# WHAT THIS TASK INVOLVES
Among the records that follow, set down only the lines from the one containing "of 9.13 eV." to the one containing "With r2SCAN ΔSCF, we", both included, exactly.

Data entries
*-*-*
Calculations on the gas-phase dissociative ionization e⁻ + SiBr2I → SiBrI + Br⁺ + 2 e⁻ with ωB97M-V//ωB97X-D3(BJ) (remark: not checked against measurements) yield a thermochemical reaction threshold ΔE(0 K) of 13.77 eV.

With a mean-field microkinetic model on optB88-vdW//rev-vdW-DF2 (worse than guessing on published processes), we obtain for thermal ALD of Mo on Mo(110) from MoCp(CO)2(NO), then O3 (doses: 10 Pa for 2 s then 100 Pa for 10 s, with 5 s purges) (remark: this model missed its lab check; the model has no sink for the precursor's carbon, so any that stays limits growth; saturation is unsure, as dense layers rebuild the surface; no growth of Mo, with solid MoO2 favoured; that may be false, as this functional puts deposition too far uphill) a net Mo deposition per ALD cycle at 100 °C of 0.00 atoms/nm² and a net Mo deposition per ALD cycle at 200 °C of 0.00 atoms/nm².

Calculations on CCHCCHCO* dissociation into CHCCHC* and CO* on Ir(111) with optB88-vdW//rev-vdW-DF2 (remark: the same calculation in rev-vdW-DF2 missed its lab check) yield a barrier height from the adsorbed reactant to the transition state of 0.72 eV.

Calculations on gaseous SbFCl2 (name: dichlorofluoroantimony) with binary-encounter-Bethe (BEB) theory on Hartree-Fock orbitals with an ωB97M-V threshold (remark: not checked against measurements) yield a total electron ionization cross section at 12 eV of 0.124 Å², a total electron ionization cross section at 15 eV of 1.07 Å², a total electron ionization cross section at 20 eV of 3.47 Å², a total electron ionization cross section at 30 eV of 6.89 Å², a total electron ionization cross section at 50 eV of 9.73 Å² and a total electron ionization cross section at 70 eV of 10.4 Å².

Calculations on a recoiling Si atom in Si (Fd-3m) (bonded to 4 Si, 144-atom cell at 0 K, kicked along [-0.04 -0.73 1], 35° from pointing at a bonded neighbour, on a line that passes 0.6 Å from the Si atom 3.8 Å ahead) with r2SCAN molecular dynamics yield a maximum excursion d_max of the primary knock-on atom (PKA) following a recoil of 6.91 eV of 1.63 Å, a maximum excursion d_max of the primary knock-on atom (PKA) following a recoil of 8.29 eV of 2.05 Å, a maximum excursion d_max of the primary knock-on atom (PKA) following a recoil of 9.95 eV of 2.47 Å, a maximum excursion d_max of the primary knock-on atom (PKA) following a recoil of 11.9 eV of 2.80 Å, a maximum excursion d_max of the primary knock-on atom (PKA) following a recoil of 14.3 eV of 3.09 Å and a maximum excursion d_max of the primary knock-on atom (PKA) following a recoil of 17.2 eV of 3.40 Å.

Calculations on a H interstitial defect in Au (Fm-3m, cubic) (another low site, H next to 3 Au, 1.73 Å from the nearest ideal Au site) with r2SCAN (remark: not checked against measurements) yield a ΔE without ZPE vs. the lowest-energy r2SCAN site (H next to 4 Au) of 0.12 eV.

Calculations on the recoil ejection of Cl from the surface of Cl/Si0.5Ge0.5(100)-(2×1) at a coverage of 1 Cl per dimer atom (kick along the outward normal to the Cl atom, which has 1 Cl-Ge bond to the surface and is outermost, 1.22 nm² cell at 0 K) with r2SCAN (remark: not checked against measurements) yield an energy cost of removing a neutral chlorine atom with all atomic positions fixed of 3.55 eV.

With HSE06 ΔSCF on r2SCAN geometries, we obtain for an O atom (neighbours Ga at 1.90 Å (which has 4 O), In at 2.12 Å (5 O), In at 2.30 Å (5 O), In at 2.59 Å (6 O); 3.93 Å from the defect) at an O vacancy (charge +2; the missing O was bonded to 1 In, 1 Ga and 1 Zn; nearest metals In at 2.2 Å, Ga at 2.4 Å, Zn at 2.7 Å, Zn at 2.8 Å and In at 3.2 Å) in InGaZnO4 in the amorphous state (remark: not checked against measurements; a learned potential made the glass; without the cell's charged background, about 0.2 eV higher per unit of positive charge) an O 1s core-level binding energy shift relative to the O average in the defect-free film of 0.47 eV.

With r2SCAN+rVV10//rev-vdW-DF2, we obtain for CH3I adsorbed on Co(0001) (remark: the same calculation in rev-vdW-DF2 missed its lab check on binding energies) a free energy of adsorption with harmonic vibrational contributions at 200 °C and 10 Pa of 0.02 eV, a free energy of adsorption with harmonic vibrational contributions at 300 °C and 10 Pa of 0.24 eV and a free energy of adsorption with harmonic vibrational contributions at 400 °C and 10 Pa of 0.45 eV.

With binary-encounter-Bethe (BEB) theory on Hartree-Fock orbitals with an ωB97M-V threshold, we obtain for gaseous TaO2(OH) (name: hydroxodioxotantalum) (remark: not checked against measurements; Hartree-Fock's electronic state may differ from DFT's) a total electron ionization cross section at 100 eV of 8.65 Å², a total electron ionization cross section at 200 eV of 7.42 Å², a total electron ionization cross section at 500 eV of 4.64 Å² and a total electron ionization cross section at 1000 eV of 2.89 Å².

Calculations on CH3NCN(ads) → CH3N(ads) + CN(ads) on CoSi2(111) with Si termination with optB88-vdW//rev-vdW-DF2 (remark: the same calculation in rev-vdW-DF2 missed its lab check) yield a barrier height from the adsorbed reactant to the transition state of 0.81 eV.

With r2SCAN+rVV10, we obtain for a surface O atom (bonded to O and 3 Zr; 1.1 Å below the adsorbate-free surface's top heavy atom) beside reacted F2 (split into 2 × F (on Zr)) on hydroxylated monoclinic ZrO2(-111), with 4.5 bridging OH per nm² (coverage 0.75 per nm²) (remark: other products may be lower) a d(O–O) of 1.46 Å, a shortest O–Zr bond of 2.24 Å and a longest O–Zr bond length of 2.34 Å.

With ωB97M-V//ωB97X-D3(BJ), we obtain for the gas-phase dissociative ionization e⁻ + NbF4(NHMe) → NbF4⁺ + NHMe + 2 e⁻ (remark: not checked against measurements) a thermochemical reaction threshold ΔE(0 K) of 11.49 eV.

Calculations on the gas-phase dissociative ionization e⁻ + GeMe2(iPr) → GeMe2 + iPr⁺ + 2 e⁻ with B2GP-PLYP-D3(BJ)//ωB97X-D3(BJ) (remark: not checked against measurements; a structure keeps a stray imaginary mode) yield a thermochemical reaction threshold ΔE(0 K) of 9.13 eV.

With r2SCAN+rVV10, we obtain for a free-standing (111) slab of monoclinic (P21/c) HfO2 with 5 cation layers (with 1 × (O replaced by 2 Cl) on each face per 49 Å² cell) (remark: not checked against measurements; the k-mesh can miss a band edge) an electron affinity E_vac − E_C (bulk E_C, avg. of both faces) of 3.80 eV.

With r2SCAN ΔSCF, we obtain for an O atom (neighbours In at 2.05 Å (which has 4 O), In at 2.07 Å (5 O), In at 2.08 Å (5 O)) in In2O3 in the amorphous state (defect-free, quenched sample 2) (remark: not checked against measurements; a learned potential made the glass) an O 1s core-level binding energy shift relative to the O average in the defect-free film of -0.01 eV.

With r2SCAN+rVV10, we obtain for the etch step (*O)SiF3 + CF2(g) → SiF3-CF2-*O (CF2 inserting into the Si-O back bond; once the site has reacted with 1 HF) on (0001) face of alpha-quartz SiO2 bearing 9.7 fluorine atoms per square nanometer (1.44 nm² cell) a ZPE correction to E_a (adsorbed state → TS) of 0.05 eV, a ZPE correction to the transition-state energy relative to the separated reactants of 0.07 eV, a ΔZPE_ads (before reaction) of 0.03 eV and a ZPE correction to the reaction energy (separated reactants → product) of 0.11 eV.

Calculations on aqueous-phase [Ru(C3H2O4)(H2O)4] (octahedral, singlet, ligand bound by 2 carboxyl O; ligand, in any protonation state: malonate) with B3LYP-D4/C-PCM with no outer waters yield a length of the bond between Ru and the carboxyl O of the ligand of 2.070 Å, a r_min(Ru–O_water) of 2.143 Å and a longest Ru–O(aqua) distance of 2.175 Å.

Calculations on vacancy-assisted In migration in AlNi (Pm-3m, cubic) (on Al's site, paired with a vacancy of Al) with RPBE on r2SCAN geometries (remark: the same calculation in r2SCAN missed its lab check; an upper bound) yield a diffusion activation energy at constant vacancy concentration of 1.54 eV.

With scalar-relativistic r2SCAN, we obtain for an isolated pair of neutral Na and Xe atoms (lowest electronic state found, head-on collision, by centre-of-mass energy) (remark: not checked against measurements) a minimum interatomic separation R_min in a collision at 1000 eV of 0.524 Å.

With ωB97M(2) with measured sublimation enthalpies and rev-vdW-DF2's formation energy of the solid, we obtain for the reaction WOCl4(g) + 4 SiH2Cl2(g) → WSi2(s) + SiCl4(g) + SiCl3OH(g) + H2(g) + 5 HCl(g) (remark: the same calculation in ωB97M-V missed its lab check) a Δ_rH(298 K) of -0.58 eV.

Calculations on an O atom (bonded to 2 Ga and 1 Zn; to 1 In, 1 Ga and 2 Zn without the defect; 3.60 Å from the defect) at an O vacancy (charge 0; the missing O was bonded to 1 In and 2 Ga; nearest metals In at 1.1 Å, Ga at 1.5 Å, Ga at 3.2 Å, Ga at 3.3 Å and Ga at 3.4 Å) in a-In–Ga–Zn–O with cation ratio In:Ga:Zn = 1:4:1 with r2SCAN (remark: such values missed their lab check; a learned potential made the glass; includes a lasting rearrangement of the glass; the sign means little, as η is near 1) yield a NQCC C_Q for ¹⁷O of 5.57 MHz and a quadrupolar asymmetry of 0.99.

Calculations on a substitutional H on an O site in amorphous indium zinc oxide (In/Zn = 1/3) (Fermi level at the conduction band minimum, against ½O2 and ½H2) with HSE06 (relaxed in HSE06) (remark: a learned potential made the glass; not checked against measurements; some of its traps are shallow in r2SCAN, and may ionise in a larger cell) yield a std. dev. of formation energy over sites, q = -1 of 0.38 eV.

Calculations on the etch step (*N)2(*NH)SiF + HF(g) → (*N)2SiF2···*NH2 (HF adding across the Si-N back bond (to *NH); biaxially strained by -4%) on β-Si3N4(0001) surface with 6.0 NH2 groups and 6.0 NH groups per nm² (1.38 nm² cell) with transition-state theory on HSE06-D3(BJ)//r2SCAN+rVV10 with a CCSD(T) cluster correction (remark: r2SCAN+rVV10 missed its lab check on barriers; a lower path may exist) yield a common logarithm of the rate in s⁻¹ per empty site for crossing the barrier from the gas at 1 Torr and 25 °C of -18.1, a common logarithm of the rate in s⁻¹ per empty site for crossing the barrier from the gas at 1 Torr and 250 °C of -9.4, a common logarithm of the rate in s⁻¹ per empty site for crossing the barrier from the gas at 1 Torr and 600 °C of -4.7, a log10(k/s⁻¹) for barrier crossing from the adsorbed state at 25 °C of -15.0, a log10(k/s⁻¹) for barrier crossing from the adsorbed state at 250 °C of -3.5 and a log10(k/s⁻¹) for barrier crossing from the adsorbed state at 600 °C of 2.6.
*-*-*
# ANSWER SECTION
Calculations on the gas-phase dissociative ionization e⁻ + GeMe2(iPr) → GeMe2 + iPr⁺ + 2 e⁻ with B2GP-PLYP-D3(BJ)//ωB97X-D3(BJ) (remark: not checked against measurements; a structure keeps a stray imaginary mode) yield a thermochemical reaction threshold ΔE(0 K) of 9.13 eV.

With r2SCAN+rVV10, we obtain for a free-standing (111) slab of monoclinic (P21/c) HfO2 with 5 cation layers (with 1 × (O replaced by 2 Cl) on each face per 49 Å² cell) (remark: not checked against measurements; the k-mesh can miss a band edge) an electron affinity E_vac − E_C (bulk E_C, avg. of both faces) of 3.80 eV.

With r2SCAN ΔSCF, we obtain for an O atom (neighbours In at 2.05 Å (which has 4 O), In at 2.07 Å (5 O), In at 2.08 Å (5 O)) in In2O3 in the amorphous state (defect-free, quenched sample 2) (remark: not checked against measurements; a learned potential made the glass) an O 1s core-level binding energy shift relative to the O average in the defect-free film of -0.01 eV.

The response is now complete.